ACTIVITY - The data must be returned exactly. No line may be left out.

DATA EXTRACT -
>>>>>
Calculated properties

Formula	Space group	Case	Functional	Result
PaNiGe	Pnma, orthorhombic	-	DFT (r2SCAN)	density 11.28 g/cm³; energy above competing phases 22 meV/atom; cohesive energy 5.58 eV/atom; states at Fermi level 0.54 per eV per atom
WOF3	C2	-	r2SCAN+U+rVV10	density 6.61 g/cm³; energy above competing phases 90 meV/atom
<<<<<
RESPONSE TO THIS EXERCISE -
Calculated properties

Formula	Space group	Case	Functional	Result
PaNiGe	Pnma, orthorhombic	-	DFT (r2SCAN)	density 11.28 g/cm³; energy above competing phases 22 meV/atom; cohesive energy 5.58 eV/atom; states at Fermi level 0.54 per eV per atom
WOF3	C2	-	r2SCAN+U+rVV10	density 6.61 g/cm³; energy above competing phases 90 meV/atom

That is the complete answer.